• [Your goal]: Please return only the lines from the one holding "Answer: 0/-1 level, VBM-referenced 0.29 eV" through the one holding "A: The transition level above valence band (-2/-3)", exactly as they appear in the records below, both ends included.

-------- Provided records --------

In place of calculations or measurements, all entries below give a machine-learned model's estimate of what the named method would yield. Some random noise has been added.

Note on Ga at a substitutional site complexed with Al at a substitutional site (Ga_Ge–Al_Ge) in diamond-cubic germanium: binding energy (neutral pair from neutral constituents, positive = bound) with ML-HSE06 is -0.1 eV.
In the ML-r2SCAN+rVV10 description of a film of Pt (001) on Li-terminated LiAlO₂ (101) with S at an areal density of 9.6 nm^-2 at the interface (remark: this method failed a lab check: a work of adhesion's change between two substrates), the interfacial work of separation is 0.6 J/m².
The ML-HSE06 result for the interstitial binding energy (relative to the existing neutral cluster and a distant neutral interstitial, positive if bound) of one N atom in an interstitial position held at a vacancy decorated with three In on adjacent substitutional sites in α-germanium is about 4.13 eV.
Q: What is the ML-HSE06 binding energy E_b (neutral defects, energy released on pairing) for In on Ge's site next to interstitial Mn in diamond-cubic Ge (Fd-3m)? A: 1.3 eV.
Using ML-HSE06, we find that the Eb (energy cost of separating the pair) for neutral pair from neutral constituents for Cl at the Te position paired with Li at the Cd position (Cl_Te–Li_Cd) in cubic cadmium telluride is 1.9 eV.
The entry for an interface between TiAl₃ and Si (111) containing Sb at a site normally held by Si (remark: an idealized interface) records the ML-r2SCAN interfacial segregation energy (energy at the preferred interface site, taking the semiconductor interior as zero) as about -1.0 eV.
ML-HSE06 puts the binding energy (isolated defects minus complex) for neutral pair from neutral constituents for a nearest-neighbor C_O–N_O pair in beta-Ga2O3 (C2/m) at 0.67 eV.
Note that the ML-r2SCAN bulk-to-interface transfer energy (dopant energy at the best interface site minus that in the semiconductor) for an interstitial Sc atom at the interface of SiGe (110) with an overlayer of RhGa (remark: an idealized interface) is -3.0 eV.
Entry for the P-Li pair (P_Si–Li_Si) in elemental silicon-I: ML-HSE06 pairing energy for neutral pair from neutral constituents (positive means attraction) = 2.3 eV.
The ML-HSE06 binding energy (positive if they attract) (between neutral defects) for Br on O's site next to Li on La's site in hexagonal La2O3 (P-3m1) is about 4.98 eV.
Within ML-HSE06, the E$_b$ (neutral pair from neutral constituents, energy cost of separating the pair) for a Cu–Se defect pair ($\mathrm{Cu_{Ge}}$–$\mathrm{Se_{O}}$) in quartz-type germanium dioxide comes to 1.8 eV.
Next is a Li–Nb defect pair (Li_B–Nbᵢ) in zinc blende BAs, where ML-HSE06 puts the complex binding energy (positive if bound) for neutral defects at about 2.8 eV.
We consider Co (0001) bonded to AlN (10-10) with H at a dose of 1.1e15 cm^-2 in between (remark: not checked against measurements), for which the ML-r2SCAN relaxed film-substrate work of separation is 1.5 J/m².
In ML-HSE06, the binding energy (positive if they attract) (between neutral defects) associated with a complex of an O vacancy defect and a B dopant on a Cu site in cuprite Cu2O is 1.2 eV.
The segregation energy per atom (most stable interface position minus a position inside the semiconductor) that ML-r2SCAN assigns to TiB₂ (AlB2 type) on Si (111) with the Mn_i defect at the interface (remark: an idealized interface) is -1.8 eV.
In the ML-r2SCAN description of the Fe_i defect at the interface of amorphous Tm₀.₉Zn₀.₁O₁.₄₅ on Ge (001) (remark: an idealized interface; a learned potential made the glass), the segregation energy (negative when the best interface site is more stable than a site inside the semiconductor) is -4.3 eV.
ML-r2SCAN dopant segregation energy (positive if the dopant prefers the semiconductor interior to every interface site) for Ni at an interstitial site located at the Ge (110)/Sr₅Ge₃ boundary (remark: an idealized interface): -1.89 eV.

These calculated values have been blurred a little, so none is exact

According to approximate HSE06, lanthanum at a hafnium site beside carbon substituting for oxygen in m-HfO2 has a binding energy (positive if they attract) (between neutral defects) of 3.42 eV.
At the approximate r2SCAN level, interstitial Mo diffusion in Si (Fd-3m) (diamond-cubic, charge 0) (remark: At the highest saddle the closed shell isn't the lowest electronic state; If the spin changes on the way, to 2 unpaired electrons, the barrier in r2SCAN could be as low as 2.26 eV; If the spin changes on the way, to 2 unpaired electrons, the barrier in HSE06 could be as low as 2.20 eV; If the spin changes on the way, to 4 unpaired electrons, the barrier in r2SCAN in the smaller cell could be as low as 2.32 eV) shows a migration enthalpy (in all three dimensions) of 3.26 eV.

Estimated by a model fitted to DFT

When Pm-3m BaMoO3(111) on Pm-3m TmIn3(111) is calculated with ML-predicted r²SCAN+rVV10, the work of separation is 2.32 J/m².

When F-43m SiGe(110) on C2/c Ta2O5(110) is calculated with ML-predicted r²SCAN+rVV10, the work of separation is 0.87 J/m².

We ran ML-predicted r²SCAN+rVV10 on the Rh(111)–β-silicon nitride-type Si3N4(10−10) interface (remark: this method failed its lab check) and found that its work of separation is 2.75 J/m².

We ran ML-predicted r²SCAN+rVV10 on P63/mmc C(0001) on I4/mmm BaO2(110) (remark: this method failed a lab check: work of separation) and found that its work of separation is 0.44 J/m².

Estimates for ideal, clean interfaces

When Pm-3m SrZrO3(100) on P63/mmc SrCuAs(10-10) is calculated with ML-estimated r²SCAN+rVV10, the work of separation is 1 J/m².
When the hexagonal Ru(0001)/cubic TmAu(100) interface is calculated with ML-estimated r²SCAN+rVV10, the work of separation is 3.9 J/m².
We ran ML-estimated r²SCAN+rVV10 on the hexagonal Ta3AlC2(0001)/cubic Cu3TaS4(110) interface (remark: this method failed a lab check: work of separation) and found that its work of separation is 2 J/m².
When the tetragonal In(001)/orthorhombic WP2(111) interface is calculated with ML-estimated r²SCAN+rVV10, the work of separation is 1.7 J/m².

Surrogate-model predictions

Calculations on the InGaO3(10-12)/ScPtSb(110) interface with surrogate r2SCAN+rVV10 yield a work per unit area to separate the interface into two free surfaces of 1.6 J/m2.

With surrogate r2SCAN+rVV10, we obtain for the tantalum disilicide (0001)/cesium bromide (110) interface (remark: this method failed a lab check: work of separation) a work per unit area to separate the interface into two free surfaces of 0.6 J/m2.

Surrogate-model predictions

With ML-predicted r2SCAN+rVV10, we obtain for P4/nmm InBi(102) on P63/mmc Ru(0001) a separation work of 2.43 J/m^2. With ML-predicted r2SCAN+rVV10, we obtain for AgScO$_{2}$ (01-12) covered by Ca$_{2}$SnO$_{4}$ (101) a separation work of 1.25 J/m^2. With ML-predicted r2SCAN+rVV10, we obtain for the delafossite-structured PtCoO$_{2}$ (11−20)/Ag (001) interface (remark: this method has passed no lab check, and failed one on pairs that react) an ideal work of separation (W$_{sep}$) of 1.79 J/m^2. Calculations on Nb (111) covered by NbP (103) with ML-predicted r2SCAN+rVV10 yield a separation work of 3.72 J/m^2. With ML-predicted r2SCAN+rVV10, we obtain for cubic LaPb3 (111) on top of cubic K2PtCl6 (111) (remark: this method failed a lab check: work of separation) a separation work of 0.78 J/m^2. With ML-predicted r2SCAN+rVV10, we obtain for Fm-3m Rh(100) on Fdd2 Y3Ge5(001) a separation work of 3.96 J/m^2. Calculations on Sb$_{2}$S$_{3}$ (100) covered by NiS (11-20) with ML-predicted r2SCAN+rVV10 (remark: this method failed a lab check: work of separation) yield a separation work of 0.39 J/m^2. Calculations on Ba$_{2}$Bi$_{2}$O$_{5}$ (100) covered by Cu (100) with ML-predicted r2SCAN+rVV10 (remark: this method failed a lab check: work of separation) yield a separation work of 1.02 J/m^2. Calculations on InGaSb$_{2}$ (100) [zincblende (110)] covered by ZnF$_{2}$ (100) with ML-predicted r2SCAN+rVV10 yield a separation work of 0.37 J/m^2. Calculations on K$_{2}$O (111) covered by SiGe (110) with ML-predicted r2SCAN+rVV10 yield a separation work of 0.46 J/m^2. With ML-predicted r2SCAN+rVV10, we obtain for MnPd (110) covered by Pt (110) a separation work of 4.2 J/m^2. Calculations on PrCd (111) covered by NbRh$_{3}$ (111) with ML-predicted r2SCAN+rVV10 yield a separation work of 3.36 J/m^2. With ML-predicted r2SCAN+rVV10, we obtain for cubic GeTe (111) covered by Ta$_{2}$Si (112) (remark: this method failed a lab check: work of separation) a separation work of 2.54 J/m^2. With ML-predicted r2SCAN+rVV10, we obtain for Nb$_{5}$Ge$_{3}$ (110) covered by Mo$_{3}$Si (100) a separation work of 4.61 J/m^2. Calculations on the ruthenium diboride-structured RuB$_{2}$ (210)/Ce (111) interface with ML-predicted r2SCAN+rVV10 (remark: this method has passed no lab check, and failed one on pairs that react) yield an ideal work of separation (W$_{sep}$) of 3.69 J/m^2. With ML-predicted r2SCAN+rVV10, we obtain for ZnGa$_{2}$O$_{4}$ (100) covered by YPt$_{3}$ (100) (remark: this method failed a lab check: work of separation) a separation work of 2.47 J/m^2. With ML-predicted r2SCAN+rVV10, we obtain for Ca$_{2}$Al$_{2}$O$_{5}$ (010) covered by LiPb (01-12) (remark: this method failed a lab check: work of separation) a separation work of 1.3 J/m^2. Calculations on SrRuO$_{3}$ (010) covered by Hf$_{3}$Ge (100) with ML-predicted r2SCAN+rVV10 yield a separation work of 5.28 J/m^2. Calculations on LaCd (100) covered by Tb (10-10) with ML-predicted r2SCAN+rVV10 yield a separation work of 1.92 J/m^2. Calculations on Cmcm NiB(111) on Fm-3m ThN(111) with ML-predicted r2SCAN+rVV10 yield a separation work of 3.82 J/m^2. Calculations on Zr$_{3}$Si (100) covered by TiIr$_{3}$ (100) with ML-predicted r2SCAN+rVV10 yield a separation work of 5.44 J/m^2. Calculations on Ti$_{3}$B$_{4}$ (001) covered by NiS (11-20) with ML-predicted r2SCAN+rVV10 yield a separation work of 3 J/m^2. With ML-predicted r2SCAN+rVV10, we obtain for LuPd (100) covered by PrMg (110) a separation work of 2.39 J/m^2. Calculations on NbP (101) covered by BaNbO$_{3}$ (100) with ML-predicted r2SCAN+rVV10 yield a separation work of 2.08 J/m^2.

--------
-------- Provided records --------

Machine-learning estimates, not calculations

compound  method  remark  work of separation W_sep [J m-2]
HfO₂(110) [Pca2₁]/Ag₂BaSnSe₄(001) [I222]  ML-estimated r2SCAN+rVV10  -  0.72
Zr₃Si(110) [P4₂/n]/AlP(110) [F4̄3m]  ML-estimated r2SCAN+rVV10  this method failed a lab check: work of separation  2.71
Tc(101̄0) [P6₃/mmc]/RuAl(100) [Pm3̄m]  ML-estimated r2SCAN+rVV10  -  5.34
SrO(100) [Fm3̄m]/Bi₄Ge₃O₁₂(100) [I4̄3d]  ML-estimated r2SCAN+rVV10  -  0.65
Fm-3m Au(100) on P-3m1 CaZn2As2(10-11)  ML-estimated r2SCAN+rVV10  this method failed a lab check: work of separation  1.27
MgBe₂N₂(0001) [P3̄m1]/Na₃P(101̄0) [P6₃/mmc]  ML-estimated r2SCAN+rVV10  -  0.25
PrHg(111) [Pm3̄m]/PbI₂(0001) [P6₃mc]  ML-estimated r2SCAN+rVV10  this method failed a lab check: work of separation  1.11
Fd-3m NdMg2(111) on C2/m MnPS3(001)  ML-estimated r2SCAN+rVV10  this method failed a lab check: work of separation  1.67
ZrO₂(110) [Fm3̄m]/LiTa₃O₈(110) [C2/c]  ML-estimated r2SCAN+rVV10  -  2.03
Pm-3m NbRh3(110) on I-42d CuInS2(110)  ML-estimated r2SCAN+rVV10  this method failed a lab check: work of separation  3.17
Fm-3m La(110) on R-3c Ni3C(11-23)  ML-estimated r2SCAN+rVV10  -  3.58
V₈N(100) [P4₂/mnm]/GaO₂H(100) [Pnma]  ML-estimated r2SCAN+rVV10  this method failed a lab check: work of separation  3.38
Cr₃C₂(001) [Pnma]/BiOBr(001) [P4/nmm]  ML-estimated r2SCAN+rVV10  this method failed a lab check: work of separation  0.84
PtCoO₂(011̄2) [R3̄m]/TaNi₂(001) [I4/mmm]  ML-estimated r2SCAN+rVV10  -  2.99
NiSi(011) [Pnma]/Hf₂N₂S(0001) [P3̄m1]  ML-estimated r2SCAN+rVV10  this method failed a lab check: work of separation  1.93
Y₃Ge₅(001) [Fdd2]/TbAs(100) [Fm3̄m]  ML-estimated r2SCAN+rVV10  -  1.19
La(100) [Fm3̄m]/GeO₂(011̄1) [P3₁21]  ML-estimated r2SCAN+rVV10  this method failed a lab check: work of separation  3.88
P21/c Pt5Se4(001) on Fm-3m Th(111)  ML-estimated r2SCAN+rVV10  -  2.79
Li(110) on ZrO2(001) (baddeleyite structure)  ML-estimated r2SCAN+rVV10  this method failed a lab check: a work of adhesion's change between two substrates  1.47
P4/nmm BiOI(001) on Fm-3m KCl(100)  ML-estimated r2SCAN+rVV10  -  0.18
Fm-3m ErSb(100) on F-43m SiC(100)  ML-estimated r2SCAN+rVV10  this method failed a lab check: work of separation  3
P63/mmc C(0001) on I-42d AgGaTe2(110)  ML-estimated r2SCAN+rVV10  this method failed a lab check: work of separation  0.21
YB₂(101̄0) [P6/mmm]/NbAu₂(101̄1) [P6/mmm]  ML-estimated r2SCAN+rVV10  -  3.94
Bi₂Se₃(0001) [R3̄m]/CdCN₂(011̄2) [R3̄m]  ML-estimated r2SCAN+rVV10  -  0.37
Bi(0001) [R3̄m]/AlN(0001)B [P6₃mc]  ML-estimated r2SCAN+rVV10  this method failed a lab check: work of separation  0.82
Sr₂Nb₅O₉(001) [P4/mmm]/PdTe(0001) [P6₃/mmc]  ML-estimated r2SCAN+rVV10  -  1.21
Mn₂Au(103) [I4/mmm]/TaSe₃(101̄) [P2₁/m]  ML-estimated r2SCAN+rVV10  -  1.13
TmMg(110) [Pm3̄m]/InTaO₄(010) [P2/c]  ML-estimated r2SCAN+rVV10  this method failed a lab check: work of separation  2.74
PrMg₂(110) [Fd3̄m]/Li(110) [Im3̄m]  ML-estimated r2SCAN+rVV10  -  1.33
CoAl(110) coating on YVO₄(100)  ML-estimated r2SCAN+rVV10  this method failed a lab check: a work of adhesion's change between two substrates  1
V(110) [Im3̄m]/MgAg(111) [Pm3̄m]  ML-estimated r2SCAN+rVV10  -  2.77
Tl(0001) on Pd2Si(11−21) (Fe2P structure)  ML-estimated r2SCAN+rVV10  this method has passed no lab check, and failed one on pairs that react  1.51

--------
-------- Provided records --------

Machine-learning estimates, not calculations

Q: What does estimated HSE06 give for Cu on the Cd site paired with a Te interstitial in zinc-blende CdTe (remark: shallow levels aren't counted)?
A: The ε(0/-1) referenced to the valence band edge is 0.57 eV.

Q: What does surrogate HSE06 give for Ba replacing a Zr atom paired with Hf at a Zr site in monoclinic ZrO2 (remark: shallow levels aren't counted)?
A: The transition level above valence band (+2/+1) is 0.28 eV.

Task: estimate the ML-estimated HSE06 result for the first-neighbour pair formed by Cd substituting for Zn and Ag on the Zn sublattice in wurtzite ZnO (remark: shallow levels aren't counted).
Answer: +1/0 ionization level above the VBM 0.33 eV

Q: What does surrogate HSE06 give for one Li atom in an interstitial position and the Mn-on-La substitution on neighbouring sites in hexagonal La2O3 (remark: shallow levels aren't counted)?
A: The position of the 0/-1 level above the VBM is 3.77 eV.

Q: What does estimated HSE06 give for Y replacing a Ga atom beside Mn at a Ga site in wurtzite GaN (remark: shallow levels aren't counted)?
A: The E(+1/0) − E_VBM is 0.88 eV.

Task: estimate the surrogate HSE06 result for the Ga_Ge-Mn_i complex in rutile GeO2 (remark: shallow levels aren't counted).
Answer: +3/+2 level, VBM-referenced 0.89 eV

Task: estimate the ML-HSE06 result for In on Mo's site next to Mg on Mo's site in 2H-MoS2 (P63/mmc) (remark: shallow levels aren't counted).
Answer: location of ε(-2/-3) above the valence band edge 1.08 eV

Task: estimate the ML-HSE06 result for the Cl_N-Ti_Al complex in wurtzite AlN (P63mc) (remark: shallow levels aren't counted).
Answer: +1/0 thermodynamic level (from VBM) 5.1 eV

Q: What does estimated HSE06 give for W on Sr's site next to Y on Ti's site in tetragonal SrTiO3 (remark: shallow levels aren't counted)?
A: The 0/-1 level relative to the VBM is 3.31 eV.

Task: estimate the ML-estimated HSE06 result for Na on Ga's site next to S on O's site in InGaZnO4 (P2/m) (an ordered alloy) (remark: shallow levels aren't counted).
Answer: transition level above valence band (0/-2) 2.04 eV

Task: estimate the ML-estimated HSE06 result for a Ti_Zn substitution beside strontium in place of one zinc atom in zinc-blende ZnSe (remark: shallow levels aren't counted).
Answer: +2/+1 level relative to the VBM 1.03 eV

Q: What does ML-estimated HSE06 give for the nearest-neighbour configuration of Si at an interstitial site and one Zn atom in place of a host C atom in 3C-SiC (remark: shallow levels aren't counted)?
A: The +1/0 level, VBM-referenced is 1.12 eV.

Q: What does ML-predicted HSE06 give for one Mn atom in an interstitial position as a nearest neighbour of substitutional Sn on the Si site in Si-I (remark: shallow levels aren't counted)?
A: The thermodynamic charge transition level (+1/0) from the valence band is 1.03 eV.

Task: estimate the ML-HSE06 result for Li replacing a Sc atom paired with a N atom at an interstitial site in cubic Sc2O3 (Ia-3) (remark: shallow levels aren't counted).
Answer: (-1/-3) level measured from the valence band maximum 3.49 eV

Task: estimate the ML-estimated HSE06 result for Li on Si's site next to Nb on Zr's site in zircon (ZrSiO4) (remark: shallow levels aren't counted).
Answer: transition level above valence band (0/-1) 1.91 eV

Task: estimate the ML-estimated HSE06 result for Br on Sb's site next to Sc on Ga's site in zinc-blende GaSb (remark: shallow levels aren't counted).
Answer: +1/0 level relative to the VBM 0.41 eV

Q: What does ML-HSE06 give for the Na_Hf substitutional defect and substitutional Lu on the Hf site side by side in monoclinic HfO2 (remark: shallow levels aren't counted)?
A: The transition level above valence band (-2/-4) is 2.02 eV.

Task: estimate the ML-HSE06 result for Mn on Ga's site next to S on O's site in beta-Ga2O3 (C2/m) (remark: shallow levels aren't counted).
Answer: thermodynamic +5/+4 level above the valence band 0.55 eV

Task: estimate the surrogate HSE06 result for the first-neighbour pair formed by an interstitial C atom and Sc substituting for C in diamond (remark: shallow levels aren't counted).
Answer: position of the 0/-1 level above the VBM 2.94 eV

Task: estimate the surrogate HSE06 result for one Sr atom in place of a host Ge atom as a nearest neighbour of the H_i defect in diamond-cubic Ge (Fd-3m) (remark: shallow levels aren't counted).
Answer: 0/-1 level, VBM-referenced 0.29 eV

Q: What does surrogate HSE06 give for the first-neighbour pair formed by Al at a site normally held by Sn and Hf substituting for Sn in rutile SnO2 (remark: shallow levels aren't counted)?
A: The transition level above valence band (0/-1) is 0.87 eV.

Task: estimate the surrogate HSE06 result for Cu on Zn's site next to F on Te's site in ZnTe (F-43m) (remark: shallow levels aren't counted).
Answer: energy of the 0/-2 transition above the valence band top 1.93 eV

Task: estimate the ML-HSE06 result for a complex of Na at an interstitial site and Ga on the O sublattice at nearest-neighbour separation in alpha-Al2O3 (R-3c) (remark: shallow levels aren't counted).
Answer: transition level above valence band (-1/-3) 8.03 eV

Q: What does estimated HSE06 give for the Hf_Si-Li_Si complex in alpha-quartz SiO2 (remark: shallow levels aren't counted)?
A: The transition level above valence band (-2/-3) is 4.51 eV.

--------

• [Written solution]:
Answer: 0/-1 level, VBM-referenced 0.29 eV

Q: What does surrogate HSE06 give for the first-neighbour pair formed by Al at a site normally held by Sn and Hf substituting for Sn in rutile SnO2 (remark: shallow levels aren't counted)?
A: The transition level above valence band (0/-1) is 0.87 eV.

Task: estimate the surrogate HSE06 result for Cu on Zn's site next to F on Te's site in ZnTe (F-43m) (remark: shallow levels aren't counted).
Answer: energy of the 0/-2 transition above the valence band top 1.93 eV

Task: estimate the ML-HSE06 result for a complex of Na at an interstitial site and Ga on the O sublattice at nearest-neighbour separation in alpha-Al2O3 (R-3c) (remark: shallow levels aren't counted).
Answer: transition level above valence band (-1/-3) 8.03 eV

Q: What does estimated HSE06 give for the Hf_Si-Li_Si complex in alpha-quartz SiO2 (remark: shallow levels aren't counted)?
A: The transition level above valence band (-2/-3) is 4.51 eV.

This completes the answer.